Extract each line from the entries below that has the string "tetragonal" in it.

START The records

Simulation summary

InSnSe$_{3}$ in #2; r2SCAN (remark: doubtful: it includes the strain energy of another functional's geometry); enthalpy of formation: -0.49 eV/atom
RuGeSi in P4/nmm; mBEEF (remark: doubtful: it includes the strain energy of another functional's geometry); enthalpy of formation: -0.31 eV/atom
Co$_{8}$Pt$_{3}$ in #12; r2SCAN; enthalpy of formation: -0.09 eV/atom
Cu3Ge in P63/mmc; SevenNet-0 (machine-learned potential); enthalpy of formation: -0.01 eV/atom
Nb$_{2}$MoSi$_{2}$ in #127; r2SCAN; enthalpy of formation: -0.60 eV/atom
Zr$_{2}$NbBi in #123; AM05 (remark: doubtful: it includes the strain energy of another functional's geometry); enthalpy of formation: -0.20 eV/atom
KV2Br6 in P-31m; SevenNet-0 (machine-learned potential); enthalpy of formation: -1.23 eV/atom
Ti$_{4}$AlSiN$_{2}$ in #187; OFR2 (remark: doubtful: it includes the strain energy of another functional's geometry); enthalpy of formation: -1.32 eV/atom
Ta2V3Re6Si in Amm2; PBEsol; enthalpy of formation: -0.31 eV/atom
tetragonal thallium monosulfide in #140; LDA; enthalpy of formation: -0.28 eV/atom; vs measured: formation enthalpy = -52.72 kJ/mol (298 K)
AgPd$_{5}$Cd$_{2}$ in #139; OFR2 (remark: doubtful: it includes the strain energy of another functional's geometry); enthalpy of formation: -0.24 eV/atom
Ta$_{2}$Mo$_{2}$C$_{3}$ in #12; r²SCAN+SOC; enthalpy of formation: -0.45 eV/atom
Sc3Pt2In in P4/mmm; HSE06 (remark: doubtful: it includes the strain energy of another functional's geometry); enthalpy of formation: -1.11 eV/atom
potassium metathioborate (KBS$_{2}$) in #167; LDA (remark: doubtful: it includes the strain energy of another functional's geometry); enthalpy of formation: -0.92 eV/atom
Ca$_{2}$Ni$_{2}$Ge in #15; r²SCAN+rVV10 (remark: doubtful: it includes the strain energy of another functional's geometry); enthalpy of formation: -0.40 eV/atom
ZrMn$_{2}$P$_{2}$ in #139; r2SCAN (remark: doubtful: it includes the strain energy of another functional's geometry); enthalpy of formation: -0.74 eV/atom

Simulation summary

- NH2N* → NHN* + H* on Mo(111): RPBE//rev-vdW-DF2 activation barrier from the adsorbed reactant 0.72 eV
- the reaction acac* → CH3C(O)CHC(CH2)O* + H* on Ru(10-15), acac: acetylacetonate: r2SCAN+rVV10//rev-vdW-DF2 (remark: the same calculation in rev-vdW-DF2 missed its lab check) activation barrier from the adsorbed reactant 0.46 eV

Simulation summary

K2ZnMnCl6 in R-3 | r2SCAN+U | electron mass (in the ab plane): 0.46 m_e | electron mass (along c): 0.40 m_e
K6InSn2 in R-3m | DFT-r2SCAN | electrons per atom (filled shells, Sn 5s): 1.6 | band centre from the Fermi level (filled shells, Sn 5s): -6.85 eV | electrons per atom (filled shells, Sn 5p): 3.5 | band centre from the Fermi level (filled shells, Sn 5p): -1.39 eV
MgHf$_{6}$Zr in Amm2 | DFT-r2SCAN | interband ε2 (3 eV): 18 | interband ε2 (5 eV): 5.4
Ca2Pd4Ga3Al in P-4m2 | DFT-r2SCAN | interband ε2 (3 eV): 5.2 | interband ε2 (5 eV): 5.8
LiTlS$_{2}$ in I$\bar{4}$2d | DFT-r2SCAN | calculated band gap: 1.59 eV
UNi$_{2}$ in P6$_{3}$/mmc | DFT-r2SCAN | electrons per atom (filled shells, U 6d): 3.2 | band centre from the Fermi level (filled shells, U 6d): -3.09 eV | electrons per atom (filled shells, U 5f): 2.9 | band centre from the Fermi level (filled shells, U 5f): -1.15 eV | electrons per atom (filled shells, Ni 3d): 8.7 | band centre from the Fermi level (filled shells, Ni 3d): -2.40 eV
AgCeCsS3 in Cmcm | DFT-HSE06 | calculated band gap: 1.83 eV
In$_{3}$GaN$_{4}$ in Cm | DFT-r2SCAN | mean Bader basin volume (In): 15.1 Å³ | mean Bader basin volume (Ga): 10.3 Å³ | mean Bader basin volume (N): 15.0 Å³
AgHgRhCl6 in P-31c | DFT-r2SCAN | field gradient Vzz (Ag): -1.30 ×10²¹ V/m² | field gradient's asymmetry (Ag): 0.00 | field gradient Vzz (Rh): -0.16 ×10²¹ V/m² | field gradient's asymmetry (Rh): 0.00 | field gradient Vzz (Cl): -17.1 ×10²¹ V/m² | field gradient's asymmetry (Cl): 0.91
Ag$_{5}$BiTe$_{4}$ in Pmmn | r2SCAN+rVV10 | mean Bader basin volume (Ag): 20.5 Å³ | mean Bader basin volume (Bi): 26.3 Å³ | mean Bader basin volume (Te): 32.5 Å³
SrAl2Si2O8 in P21/c | DFT-r2SCAN | field gradient Vzz (Sr): 4.50 ×10²¹ V/m² | field gradient's asymmetry (Sr): 0.73 | quadrupole coupling size (Sr): 33.2 MHz | highest NQR line (Sr): 5.28 MHz
Cu2Au4Zn3 in C2/m | DFT-r2SCAN | mean Bader charge (Cu): 0.24 e | mean Bader charge (Au): -0.53 e | mean Bader charge (Zn): 0.54 e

{"formula": "PuTaO6", "sg": "C2/m", "xc": "r²SCAN shifted to the HSE06 gap", "zero-frequency electronic refractive index": 2.60, "electronic dielectric constant": 6.74, "n(589 nm)": 2.99, "birefringence in the long-wavelength limit": 0.038, "birefringence Δn at 589 nm": 0.081, "direct optical absorption onset E_onset at 1 μm⁻¹ [eV]": 2.46}
{"formula": "Ti4AgIn", "sg": "Cmmm", "xc": "r2SCAN meta-GGA", "formation energy per atom [eV atom⁻¹]": -0.14}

DFT results

cesium rubidium yttrium hydride (Cs$_2$RbYH$_6$) (Fm$\bar{3}$m), (110)-oriented surface by r2SCAN => ionization potential 4.68 eV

Calculated properties

CsTa3Se6 [P-62m] by r²SCAN -> formation energy from the elements -1.1 eV atom⁻¹
Ta3ScN6 [P1] by r²SCAN -> formation energy from the elements -1.4 eV atom⁻¹
Tl2Ge2S3 [R-3m] by vdW-DF3-opt2 -> formation energy from the elements -0.3 eV atom⁻¹
Pd2La3KTe3 [P-3m1] by r2SCAN+rVV10 -> formation energy from the elements -1.4 eV atom⁻¹
SnRu2Dy2 [Immm] by r²SCAN -> formation energy from the elements -0.5 eV atom⁻¹
Dy2CdO2(BH4)2Br2 [P-3] by r2SCAN+rVV10 -> formation energy from the elements -1.2 eV atom⁻¹
tetragonal SnTiO3 by r²SCAN -> formation energy from the elements -2.5 eV atom⁻¹
K2S3O10 [P-1] by r2SCAN+rVV10 -> formation energy from the elements -1.7 eV atom⁻¹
First-principles data

Q: What does LAK on r²SCAN geometries give for a Zn atom (bonded to 5 O at 2.03 to 2.35 Å) in amorphous form of InGaZnO4 (quenched sample no. 5, free of defects) (remark: such values missed their lab check; a learned potential made the glass)?
A: The zinc-67 quadrupolar coupling C_Q is -7.6 MHz.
According to MACE-MPA-0+D3(BJ) (machine-learned potential), ScGaWO6 (P-31c) (remark: without LO-TO splitting) has a highest Γ-point phonon frequency of 787 1/cm. According to rVV10, ZrSSe (P21/m) has a calculated Eg (direct) of 0.699 eV. At the DFT-PBEsol level, IrRhZnAl (F-43m) (-2.4% biaxial strain in the (110) plane) shows a volume of 12.8 Å³/atom. According to r2SCAN-L, MgZrCu4 (F-43m) has a N(E) within ~0.2 eV of EF of 0.443 states/eV per atom. According to r2SCAN+D3(BJ), TiF (titanium monofluoride) (R-3m) has a volume of 12.9 Å³/atom. According to AM05, SnCdS2 (P3m1) (on the lattice of SnHgS2) has a calculated energy band gap of 0.00 eV. According to r2SCAN0, Al3P2As (C222) (at 1.5 GPa) has a calculated energy band gap of 2.84 eV. At the MACE-MPA-0 (machine-learned potential) level, ZnPt2Si2 (C2/m) (remark: without LO-TO splitting) shows a highest Γ-point phonon frequency of 389 1/cm.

END The records

▶ **Output of the task**:
tetragonal thallium monosulfide in #140; LDA; enthalpy of formation: -0.28 eV/atom; vs measured: formation enthalpy = -52.72 kJ/mol (298 K)
tetragonal SnTiO3 by r²SCAN -> formation energy from the elements -2.5 eV atom⁻¹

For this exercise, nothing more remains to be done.